Task prompt:
Among the records that follow, find each line holding the word "with" and copy it.

Data supplied:
+++
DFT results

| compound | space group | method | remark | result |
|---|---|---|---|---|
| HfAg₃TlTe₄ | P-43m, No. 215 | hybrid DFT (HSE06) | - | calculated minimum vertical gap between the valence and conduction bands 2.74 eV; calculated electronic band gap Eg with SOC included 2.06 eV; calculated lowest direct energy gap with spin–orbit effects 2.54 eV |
+++
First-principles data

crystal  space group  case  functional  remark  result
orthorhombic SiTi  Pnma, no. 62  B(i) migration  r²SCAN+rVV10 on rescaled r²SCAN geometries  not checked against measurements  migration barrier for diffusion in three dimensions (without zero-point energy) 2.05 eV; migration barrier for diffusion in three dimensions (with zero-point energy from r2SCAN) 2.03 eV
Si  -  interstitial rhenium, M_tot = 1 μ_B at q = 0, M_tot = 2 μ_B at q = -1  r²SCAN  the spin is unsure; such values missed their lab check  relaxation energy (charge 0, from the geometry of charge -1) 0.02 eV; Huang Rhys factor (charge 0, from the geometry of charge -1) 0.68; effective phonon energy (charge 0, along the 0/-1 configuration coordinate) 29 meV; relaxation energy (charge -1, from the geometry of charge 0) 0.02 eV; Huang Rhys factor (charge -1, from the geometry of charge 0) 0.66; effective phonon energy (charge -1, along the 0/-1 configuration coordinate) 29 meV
+++
Written answer:
| HfAg₃TlTe₄ | P-43m, No. 215 | hybrid DFT (HSE06) | - | calculated minimum vertical gap between the valence and conduction bands 2.74 eV; calculated electronic band gap Eg with SOC included 2.06 eV; calculated lowest direct energy gap with spin–orbit effects 2.54 eV |
orthorhombic SiTi  Pnma, no. 62  B(i) migration  r²SCAN+rVV10 on rescaled r²SCAN geometries  not checked against measurements  migration barrier for diffusion in three dimensions (without zero-point energy) 2.05 eV; migration barrier for diffusion in three dimensions (with zero-point energy from r2SCAN) 2.03 eV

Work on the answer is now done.